Task directions:
From the data below, return the exact lines starting at the line containing "Al 4.8 8.518 10.242" and ending at the line containing "Al 4.768 11.142 11.812", both included, and nothing else.

─── Records shown ───

Relaxed structures from a DFT study of the 180° domain wall on (11-20) in wurtzite Al0.958La0.042N

They can include metastable forms and reference structures, such as a clean host or a free molecule. Learned potentials proposed many of the starting structures, and made any amorphous part.

The alloy with the wall at one place (Al115La5N120), relaxed in r2SCAN+rVV10:
240
Lattice="10.0617 0 0.0082 0 10.8713 -0.0023 0.019 2.7119 23.6217" pbc="T T T"
Al 7.293 4.748 0.738
La 7.606 10.328 0.666
N 7.879 2.928 0.817
N 0.312 4.765 0.814
Al 2.204 4.783 0.837
N 5.334 4.767 0.782
N 7.974 8.146 0.793
Al 9.871 8.32 0.841
N 2.779 8.412 0.84
Al 2.259 10.201 0.849
N 5.188 10.223 0.792
N 2.753 3.022 0.91
Al 4.681 2.984 0.927
Al 9.825 2.984 0.881
Al 4.716 8.451 0.851
N 0.257 10.199 0.864
N 7.975 5.734 2.143
N 2.744 5.734 2.343
Al 4.623 5.708 2.282
Al 7.29 7.459 2.33
N 0.348 2.069 2.409
Al 2.211 2.061 2.413
N 5.373 2.074 2.437
Al 9.829 5.692 2.363
N 0.353 7.502 2.422
Al 2.228 7.525 2.402
N 5.36 7.474 2.368
N 2.821 11.132 2.405
Al 4.741 11.132 2.365
Al 7.31 2.056 2.461
Al 9.869 11.15 2.522
N 8.002 0.351 2.689
N 4.851 4.785 3.871
Al 4.795 8.394 3.949
N 5.375 10.204 3.943
N 8.017 2.755 4.033
N 2.751 2.92 3.995
Al 4.635 2.928 3.964
Al 9.871 2.942 4.019
N 0.308 4.801 3.984
Al 2.31 4.791 3.96
N 2.886 8.405 3.967
N 7.873 8.369 3.959
Al 9.805 8.405 3.982
N 0.383 10.199 4.023
Al 2.282 10.211 3.992
La 7.188 4.843 4.088
Al 7.297 10.207 4.05
N 5.389 2.031 5.469
Al 4.632 5.701 5.474
N 5.374 7.491 5.545
N 0.387 7.571 5.545
N 2.877 11.121 5.549
Al 4.782 11.124 5.5
N 0.367 2.037 5.586
Al 2.251 2.045 5.575
Al 7.321 1.984 5.567
N 2.752 5.721 5.603
Al 9.901 5.756 5.602
Al 2.265 7.554 5.553
Al 7.319 7.59 5.631
N 7.907 11.074 5.622
Al 9.816 11.113 5.582
N 8.089 5.932 5.873
N 5.564 4.651 6.72
Al 4.829 2.938 7.014
N 7.913 2.949 7.12
Al 9.808 2.941 7.132
N 2.897 3.003 7.111
N 0.281 4.742 7.129
Al 2.143 4.766 7.123
N 2.88 8.428 7.129
Al 4.799 8.516 7.093
N 7.917 8.513 7.141
Al 9.804 8.457 7.101
N 0.378 10.243 7.138
Al 2.283 10.242 7.126
N 5.378 10.31 7.088
Al 7.416 4.793 7.157
Al 7.287 10.264 7.175
N 0.377 2.074 8.69
Al 2.292 2.091 8.68
N 5.386 2.133 8.672
Al 7.307 2.091 8.699
N 2.496 5.708 8.697
La 4.822 5.674 8.677
Al 9.818 5.699 8.706
N 0.263 7.546 8.655
Al 2.159 7.547 8.67
Al 7.376 7.603 8.698
N 5.518 7.847 8.666
Al 9.825 11.146 8.696
N 2.885 11.156 8.683
Al 4.793 11.178 8.678
N 7.902 11.163 8.717
N 7.818 5.707 8.779
N 2.885 3.005 10.248
N 2.889 8.432 10.21
Al 9.81 8.448 10.239
Al 4.8 8.518 10.242
N 0.374 10.232 10.24
Al 2.273 10.237 10.239
Al 4.801 2.926 10.33
N 7.93 2.95 10.267
Al 9.812 2.951 10.267
N 0.273 4.762 10.283
Al 2.157 4.777 10.287
N 7.928 8.471 10.281
N 5.394 10.301 10.268
Al 7.302 10.259 10.274
Al 7.373 4.751 10.377
N 5.533 4.609 10.574
N 0.408 7.495 11.688
Al 2.316 7.486 11.746
N 5.366 7.496 11.742
N 0.377 2.036 11.771
Al 2.289 2.043 11.774
N 5.377 2 11.834
Al 7.301 2.038 11.794
N 2.878 5.702 11.77
Al 9.822 5.748 11.805
N 7.928 5.767 11.843
Al 7.303 7.513 11.767
N 2.85 11.134 11.788
Al 4.768 11.142 11.812
Al 9.84 11.148 11.787
N 7.925 11.156 11.797
Al 4.814 5.698 11.869
Al 0.436 8.408 13.318
Al 0.464 2.989 13.391
N 2.382 2.985 13.415
Al 5.47 3.009 13.426
N 7.391 3.014 13.406
N 9.937 4.723 13.383
Al 2.945 4.764 13.433
Al 8.016 4.769 13.435
N 2.374 8.409 13.425
Al 5.479 8.452 13.395
N 7.366 8.472 13.387
Al 2.933 10.197 13.441
N 4.851 10.199 13.439
Al 8.004 10.215 13.427
N 9.939 10.203 13.446
N 4.848 4.765 13.476
N 9.766 7.333 14.63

───

Expected output:
Al 4.8 8.518 10.242
N 0.374 10.232 10.24
Al 2.273 10.237 10.239
Al 4.801 2.926 10.33
N 7.93 2.95 10.267
Al 9.812 2.951 10.267
N 0.273 4.762 10.283
Al 2.157 4.777 10.287
N 7.928 8.471 10.281
N 5.394 10.301 10.268
Al 7.302 10.259 10.274
Al 7.373 4.751 10.377
N 5.533 4.609 10.574
N 0.408 7.495 11.688
Al 2.316 7.486 11.746
N 5.366 7.496 11.742
N 0.377 2.036 11.771
Al 2.289 2.043 11.774
N 5.377 2 11.834
Al 7.301 2.038 11.794
N 2.878 5.702 11.77
Al 9.822 5.748 11.805
N 7.928 5.767 11.843
Al 7.303 7.513 11.767
N 2.85 11.134 11.788
Al 4.768 11.142 11.812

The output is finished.